## Exercise
Lines before the one containing "Hf 10.264 3.06 -0.811" are left out; that line and all after it, through the end of the records, must be transcribed exactly.

━━━━

Relaxed point defects in HfNI (Pmmn)

Each is one defect in a periodic cell, named by the atoms that it adds and removes. Nearby atoms may have rearranged, and its site needn't be the most stable one. Unless it was free, the lattice is the bulk crystal's, which may come from another functional.

Hf in place of one N atom (Hf17I16N15, charge +3, atomic moments summing to 1.6 μB), relaxed in r2SCAN+rVV10:
48
Lattice="7.3984 8.1854 0 7.3984 -8.1854 0 7.3984 0 -9.4074" pbc="T T T"
N 12.084 3.05 -9.251
N 19.428 -1.079 -9.23
N 8.345 -1.045 -9.187
N 12.035 -1.022 -9.208
N 15.748 -1.037 -9.171
N 15.752 3.056 -9.201
N 12.021 -5.139 -9.045
Hf 11.91 -2.993 -8.553
Hf 19.308 0.911 -8.575
Hf 12.066 1.03 -8.604
Hf 15.733 1.021 -8.599
Hf 12.072 5.084 -8.597
Hf 15.733 5.082 -8.604
Hf 15.837 -2.935 -8.497
Hf 8.437 0.862 -8.535
Hf 13.865 -5.199 -7.771
I 13.911 4.792 -6.352
I 10.179 -2.727 -6.31
I 13.894 0.827 -6.338
I 17.59 1.328 -6.314
I 10.212 1.408 -6.329
I 10.269 5.493 -6.296
I 6.503 0.582 -6.191
I 13.918 -3.011 -6.046
I 12.029 -4.755 -3.168
I 11.946 3.515 -3.176
I 8.336 -5.507 -3.101
I 8.315 -1.461 -3.094
I 15.73 -1.32 -3.117
I 4.654 -0.654 -3.102
I 12.055 -0.577 -3.112
I 8.354 2.711 -3.135
Hf 6.375 -5.113 -1.075
Hf 10.33 -5.123 -0.948
Hf 10.189 -1.055 -0.917
Hf 2.797 -1.019 -0.916
Hf 6.541 3.049 -0.91
Hf 6.492 -1.054 -0.83
Hf 13.9 -1.032 -0.847
Hf 10.211 3.053 -0.843
N 6.511 0.985 -0.298
N 10.165 0.973 -0.309
N 2.766 1.056 -0.274
N 6.51 5.122 -0.303
N 10.181 5.119 -0.295
N 10.144 -3.159 -0.245
N 6.535 -7.016 -0.068
N 6.532 -3.238 -0.035

Hf in place of one N atom (Hf17I16N15, charge +5), loosely relaxed in r2SCAN+rVV10:
48
Lattice="7.3984 8.1854 0 7.3984 -8.1854 0 7.3984 0 -9.4074" pbc="T T T"
N 12.113 3.068 -9.29
N 19.418 -1.102 -9.227
N 8.363 -1.02 -9.18
N 12.02 -0.952 -9.228
N 15.762 -1.028 -9.185
N 15.761 3.068 -9.172
N 12.129 -5.118 -8.756
Hf 11.875 -2.876 -8.559
Hf 15.837 -2.94 -8.577
Hf 19.271 0.825 -8.567
Hf 8.44 0.895 -8.586
Hf 15.721 1.018 -8.583
Hf 12.072 1.067 -8.608
Hf 12.073 5.068 -8.606
Hf 15.721 5.116 -8.582
Hf 13.717 -5.136 -7.459
I 10.175 -2.965 -6.28
I 13.878 1.046 -6.34
I 17.572 0.987 -6.287
I 10.187 1.077 -6.334
I 13.885 5 -6.338
I 10.199 5.142 -6.327
I 13.9 -2.81 -6.062
I 6.494 0.701 -6.084
I 12.121 -5.062 -3.275
I 8.309 -1.136 -3.152
I 4.66 -1.034 -3.153
I 15.707 -0.998 -3.153
I 12.065 -0.877 -3.151
I 8.324 -5.157 -3.068
I 8.435 3.032 -3.136
I 12.023 3.14 -3.112
Hf 10.423 -5.114 -1.066
Hf 6.386 -5.112 -0.976
Hf 10.185 -1.066 -0.961
Hf 2.787 -0.985 -0.956
Hf 6.496 -1.015 -0.874
Hf 13.895 -1.035 -0.873
Hf 6.568 3.067 -0.93
Hf 10.148 3.069 -0.811
N 10.135 -3.168 -0.324
N 6.527 1.006 -0.315
N 10.203 1.003 -0.308
N 2.739 1.116 -0.33
N 6.529 5.131 -0.313
N 10.205 5.131 -0.302
N 6.496 -7.044 -0.086
N 6.497 -3.18 -0.081

Hf in place of one N atom (Hf17I16N15, charge -1), loosely relaxed in r2SCAN+rVV10:
48
Lattice="7.3984 8.1854 0 7.3984 -8.1854 0 7.3984 0 -9.4074" pbc="T T T"
N 12.116 3.066 -9.284
N 19.442 -1.053 -9.181
N 12.03 -0.98 -9.178
N 15.75 -1.082 -9.129
N 8.34 -0.963 -9.111
N 15.74 3.068 -9.148
N 12 -5.108 -9.029
Hf 12.078 1.075 -8.662
Hf 12.081 5.076 -8.678
Hf 15.736 5.119 -8.651
Hf 15.836 -3.164 -8.609
Hf 15.743 1.01 -8.65
Hf 19.307 0.96 -8.557
Hf 11.906 -2.993 -8.542
Hf 8.425 1.073 -8.537
Hf 13.753 -5.11 -7.734
I 13.888 1.106 -6.368
I 13.885 5.064 -6.368
I 10.121 -3.114 -6.289
I 10.255 1.042 -6.311
I 17.548 0.991 -6.291
I 10.216 5.045 -6.348
I 13.854 -2.729 -6.137
I 6.484 0.687 -6.144
I 8.372 -5.477 -3.221
I 12.11 -4.802 -3.249
I 8.364 2.788 -3.153
I 11.974 3.414 -3.153
I 8.316 -1.416 -3.073
I 15.72 -1.239 -3.068
I 4.66 -0.773 -3.069
I 12.061 -0.639 -3.07
Hf 6.483 -5.109 -1.052
Hf 10.288 -5.11 -1.042
Hf 6.579 3.065 -0.886
Hf 10.184 -1.063 -0.828
Hf 2.778 -0.97 -0.816
Hf 10.278 3.079 -0.802
Hf 6.515 -1.108 -0.74
Hf 13.918 -0.938 -0.744
N 10.224 -3.145 -0.321
N 6.528 0.99 -0.333
N 10.139 0.99 -0.331
N 2.788 1.12 -0.289
N 6.528 5.145 -0.347
N 10.135 5.163 -0.324
N 6.498 -6.997 -0.043
N 6.476 -3.214 -0.033

Hf in place of one N atom (Hf17I16N15, charge -3), relaxed in r2SCAN+rVV10:
48
Lattice="7.3984 8.1854 0 7.3984 -8.1854 0 7.3984 0 -9.4074" pbc="T T T"
N 13.869 -3.248 -9.406
N 12.152 3.081 -9.297
N 19.434 -1.056 -9.153
N 11.983 -5.115 -9.073
N 15.748 -1.121 -9.096
N 12.037 -0.999 -9.145
N 8.356 -0.936 -9.136
N 15.722 3.067 -9.143
Hf 12.055 1.062 -8.698
Hf 8.48 1.398 -8.686
Hf 12.074 5.077 -8.673
Hf 15.736 5.149 -8.65
Hf 15.864 -3.381 -8.582
Hf 15.727 1 -8.645
Hf 11.893 -3.015 -8.53
Hf 19.3 0.956 -8.549
Hf 13.699 -5.128 -7.724
I 13.88 0.986 -6.359
I 10.233 1.15 -6.375
I 13.895 4.927 -6.363
I 10.125 -2.895 -6.271
I 17.535 1.179 -6.276
I 10.256 5.242 -6.333
I 6.452 0.614 -6.184
I 13.884 -2.821 -6.078
I 12.198 -5.495 -3.277
I 8.374 -4.744 -3.219
I 11.939 2.637 -3.182
I 8.387 3.447 -3.155
I 12.049 -1.302 -3.054
I 15.729 -0.611 -3.071
I 4.663 -1.5 -3.039
I 8.326 -0.754 -3.044
Hf 6.427 -5.119 -1.046
Hf 10.292 -5.092 -0.998
Hf 6.571 3.066 -0.889
Hf 10.146 -1.084 -0.788
Hf 2.753 -0.969 -0.803
Hf 10.264 3.06 -0.811
Hf 6.53 -1.166 -0.692
Hf 13.928 -0.898 -0.718
N 10.245 -3.128 -0.358
N 2.88 1.072 -0.425
N 6.532 0.975 -0.34
N 10.12 0.993 -0.295
N 10.124 5.134 -0.298
N 6.536 5.161 -0.335
N 6.444 -7.014 -0.072

Hf in place of one N atom (Hf17I16N15, charge +2, atomic moments summing to 0.8 μB), loosely relaxed in r2SCAN+rVV10:
48
Lattice="7.3984 8.1854 0 7.3984 -8.1854 0 7.3984 0 -9.4074" pbc="T T T"
N 19.434 -1.068 -9.213
N 8.339 -1.036 -9.167
N 12.04 -1.02 -9.198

━━━━

## Answer to this problem
Hf 10.264 3.06 -0.811
Hf 6.53 -1.166 -0.692
Hf 13.928 -0.898 -0.718
N 10.245 -3.128 -0.358
N 2.88 1.072 -0.425
N 6.532 0.975 -0.34
N 10.12 0.993 -0.295
N 10.124 5.134 -0.298
N 6.536 5.161 -0.335
N 6.444 -7.014 -0.072

Hf in place of one N atom (Hf17I16N15, charge +2, atomic moments summing to 0.8 μB), loosely relaxed in r2SCAN+rVV10:
48
Lattice="7.3984 8.1854 0 7.3984 -8.1854 0 7.3984 0 -9.4074" pbc="T T T"
N 19.434 -1.068 -9.213
N 8.339 -1.036 -9.167
N 12.04 -1.02 -9.198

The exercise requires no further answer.